# Your task
Among the entries that follow, the required portion opens with the line containing "[transition-state theory on ωB97M-V//r2SCAN+rVV10] a-Si₃N₄" and closes with the line containing "[transition-state theory on optB88-vdW//r2SCAN+rVV10] a-SiO₂". Give that portion again exactly, and nothing else.

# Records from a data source
┄┄┄┄┄┄┄┄┄┄

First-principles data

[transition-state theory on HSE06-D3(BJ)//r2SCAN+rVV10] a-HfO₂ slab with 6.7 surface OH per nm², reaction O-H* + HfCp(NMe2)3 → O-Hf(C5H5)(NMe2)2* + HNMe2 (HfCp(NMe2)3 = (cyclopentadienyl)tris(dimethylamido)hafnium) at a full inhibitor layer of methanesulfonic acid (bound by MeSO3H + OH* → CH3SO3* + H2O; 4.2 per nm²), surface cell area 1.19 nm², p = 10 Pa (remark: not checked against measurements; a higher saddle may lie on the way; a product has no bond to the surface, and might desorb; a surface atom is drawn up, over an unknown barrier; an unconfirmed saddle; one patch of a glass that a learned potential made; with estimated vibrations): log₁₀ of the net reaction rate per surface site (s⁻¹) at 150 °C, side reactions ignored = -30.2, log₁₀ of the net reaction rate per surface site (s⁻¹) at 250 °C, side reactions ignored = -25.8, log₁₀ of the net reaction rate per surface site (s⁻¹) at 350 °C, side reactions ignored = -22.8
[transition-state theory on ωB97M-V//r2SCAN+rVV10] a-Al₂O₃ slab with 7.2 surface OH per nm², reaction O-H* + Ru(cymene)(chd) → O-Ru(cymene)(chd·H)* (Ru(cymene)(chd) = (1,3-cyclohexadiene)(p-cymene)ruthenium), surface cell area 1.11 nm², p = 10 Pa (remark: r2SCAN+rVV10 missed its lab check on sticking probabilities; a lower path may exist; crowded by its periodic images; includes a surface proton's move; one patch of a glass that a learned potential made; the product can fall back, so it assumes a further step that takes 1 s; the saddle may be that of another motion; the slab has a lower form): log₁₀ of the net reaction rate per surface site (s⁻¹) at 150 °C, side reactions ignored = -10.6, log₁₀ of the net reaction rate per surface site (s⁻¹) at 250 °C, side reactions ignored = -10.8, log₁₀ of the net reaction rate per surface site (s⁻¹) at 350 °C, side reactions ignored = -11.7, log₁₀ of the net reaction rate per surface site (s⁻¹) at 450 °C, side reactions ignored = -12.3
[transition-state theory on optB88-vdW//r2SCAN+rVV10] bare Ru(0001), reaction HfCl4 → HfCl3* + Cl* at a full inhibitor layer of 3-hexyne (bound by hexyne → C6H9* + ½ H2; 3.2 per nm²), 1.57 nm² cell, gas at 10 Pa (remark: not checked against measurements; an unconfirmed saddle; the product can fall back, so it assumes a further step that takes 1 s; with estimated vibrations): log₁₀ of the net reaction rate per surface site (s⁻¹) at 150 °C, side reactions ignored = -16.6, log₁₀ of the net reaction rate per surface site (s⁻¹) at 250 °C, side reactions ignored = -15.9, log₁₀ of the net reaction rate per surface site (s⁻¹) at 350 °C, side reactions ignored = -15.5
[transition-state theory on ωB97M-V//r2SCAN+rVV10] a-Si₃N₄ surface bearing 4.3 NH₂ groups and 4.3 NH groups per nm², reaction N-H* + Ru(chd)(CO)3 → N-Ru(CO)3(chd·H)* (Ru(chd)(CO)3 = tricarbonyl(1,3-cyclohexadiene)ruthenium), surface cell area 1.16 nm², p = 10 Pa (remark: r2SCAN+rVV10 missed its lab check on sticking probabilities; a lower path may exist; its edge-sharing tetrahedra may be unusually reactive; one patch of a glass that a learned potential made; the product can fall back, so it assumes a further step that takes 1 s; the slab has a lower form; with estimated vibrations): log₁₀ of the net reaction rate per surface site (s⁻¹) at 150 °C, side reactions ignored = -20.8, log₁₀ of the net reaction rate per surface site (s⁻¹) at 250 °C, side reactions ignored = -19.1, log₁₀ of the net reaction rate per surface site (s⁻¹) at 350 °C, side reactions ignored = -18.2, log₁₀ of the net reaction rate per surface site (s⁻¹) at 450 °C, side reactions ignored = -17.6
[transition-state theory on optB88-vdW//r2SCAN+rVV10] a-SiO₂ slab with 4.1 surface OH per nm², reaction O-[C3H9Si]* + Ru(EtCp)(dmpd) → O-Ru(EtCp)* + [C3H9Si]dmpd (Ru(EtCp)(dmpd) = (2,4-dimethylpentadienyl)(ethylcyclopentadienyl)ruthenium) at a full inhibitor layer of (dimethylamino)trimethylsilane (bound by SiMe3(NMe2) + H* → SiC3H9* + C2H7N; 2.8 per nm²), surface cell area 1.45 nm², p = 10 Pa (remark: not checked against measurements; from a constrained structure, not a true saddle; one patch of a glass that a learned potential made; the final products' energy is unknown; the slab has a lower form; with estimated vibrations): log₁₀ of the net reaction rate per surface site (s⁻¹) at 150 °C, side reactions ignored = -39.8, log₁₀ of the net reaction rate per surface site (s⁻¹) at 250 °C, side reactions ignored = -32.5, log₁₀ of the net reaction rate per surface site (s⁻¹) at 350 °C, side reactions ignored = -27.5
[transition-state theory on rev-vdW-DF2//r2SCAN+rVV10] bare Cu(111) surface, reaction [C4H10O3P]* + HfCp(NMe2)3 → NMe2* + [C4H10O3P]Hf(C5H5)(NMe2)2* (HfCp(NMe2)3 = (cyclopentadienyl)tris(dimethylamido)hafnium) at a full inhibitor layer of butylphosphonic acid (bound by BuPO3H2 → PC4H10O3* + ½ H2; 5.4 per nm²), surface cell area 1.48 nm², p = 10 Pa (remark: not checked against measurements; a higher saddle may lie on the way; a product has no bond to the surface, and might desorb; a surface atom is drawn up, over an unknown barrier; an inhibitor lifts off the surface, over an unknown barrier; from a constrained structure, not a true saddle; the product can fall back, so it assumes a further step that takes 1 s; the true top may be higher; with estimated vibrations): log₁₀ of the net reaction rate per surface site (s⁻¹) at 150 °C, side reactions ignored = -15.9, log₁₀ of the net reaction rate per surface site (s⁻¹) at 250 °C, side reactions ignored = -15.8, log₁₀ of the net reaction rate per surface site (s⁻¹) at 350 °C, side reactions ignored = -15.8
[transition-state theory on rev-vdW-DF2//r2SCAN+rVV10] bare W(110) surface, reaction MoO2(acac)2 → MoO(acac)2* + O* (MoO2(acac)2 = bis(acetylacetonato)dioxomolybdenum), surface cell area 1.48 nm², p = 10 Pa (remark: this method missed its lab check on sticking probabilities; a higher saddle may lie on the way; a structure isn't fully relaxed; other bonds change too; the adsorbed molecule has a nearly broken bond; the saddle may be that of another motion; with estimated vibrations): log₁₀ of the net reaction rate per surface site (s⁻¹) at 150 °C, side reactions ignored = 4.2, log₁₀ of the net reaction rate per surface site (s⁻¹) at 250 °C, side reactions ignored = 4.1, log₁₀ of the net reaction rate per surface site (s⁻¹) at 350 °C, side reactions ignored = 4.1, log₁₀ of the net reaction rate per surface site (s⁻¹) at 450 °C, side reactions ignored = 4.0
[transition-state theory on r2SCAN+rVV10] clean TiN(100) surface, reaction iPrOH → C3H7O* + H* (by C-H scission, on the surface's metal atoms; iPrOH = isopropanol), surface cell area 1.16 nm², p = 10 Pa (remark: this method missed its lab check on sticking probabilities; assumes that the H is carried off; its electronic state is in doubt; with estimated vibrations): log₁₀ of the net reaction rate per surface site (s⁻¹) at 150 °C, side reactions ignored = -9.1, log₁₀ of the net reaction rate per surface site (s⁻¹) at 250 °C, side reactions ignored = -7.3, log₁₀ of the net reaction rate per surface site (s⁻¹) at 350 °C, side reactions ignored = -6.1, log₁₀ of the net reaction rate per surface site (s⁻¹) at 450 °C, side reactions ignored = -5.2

┄┄┄┄┄┄┄┄┄┄

# Reply to the exercise
[transition-state theory on ωB97M-V//r2SCAN+rVV10] a-Si₃N₄ surface bearing 4.3 NH₂ groups and 4.3 NH groups per nm², reaction N-H* + Ru(chd)(CO)3 → N-Ru(CO)3(chd·H)* (Ru(chd)(CO)3 = tricarbonyl(1,3-cyclohexadiene)ruthenium), surface cell area 1.16 nm², p = 10 Pa (remark: r2SCAN+rVV10 missed its lab check on sticking probabilities; a lower path may exist; its edge-sharing tetrahedra may be unusually reactive; one patch of a glass that a learned potential made; the product can fall back, so it assumes a further step that takes 1 s; the slab has a lower form; with estimated vibrations): log₁₀ of the net reaction rate per surface site (s⁻¹) at 150 °C, side reactions ignored = -20.8, log₁₀ of the net reaction rate per surface site (s⁻¹) at 250 °C, side reactions ignored = -19.1, log₁₀ of the net reaction rate per surface site (s⁻¹) at 350 °C, side reactions ignored = -18.2, log₁₀ of the net reaction rate per surface site (s⁻¹) at 450 °C, side reactions ignored = -17.6
[transition-state theory on optB88-vdW//r2SCAN+rVV10] a-SiO₂ slab with 4.1 surface OH per nm², reaction O-[C3H9Si]* + Ru(EtCp)(dmpd) → O-Ru(EtCp)* + [C3H9Si]dmpd (Ru(EtCp)(dmpd) = (2,4-dimethylpentadienyl)(ethylcyclopentadienyl)ruthenium) at a full inhibitor layer of (dimethylamino)trimethylsilane (bound by SiMe3(NMe2) + H* → SiC3H9* + C2H7N; 2.8 per nm²), surface cell area 1.45 nm², p = 10 Pa (remark: not checked against measurements; from a constrained structure, not a true saddle; one patch of a glass that a learned potential made; the final products' energy is unknown; the slab has a lower form; with estimated vibrations): log₁₀ of the net reaction rate per surface site (s⁻¹) at 150 °C, side reactions ignored = -39.8, log₁₀ of the net reaction rate per surface site (s⁻¹) at 250 °C, side reactions ignored = -32.5, log₁₀ of the net reaction rate per surface site (s⁻¹) at 350 °C, side reactions ignored = -27.5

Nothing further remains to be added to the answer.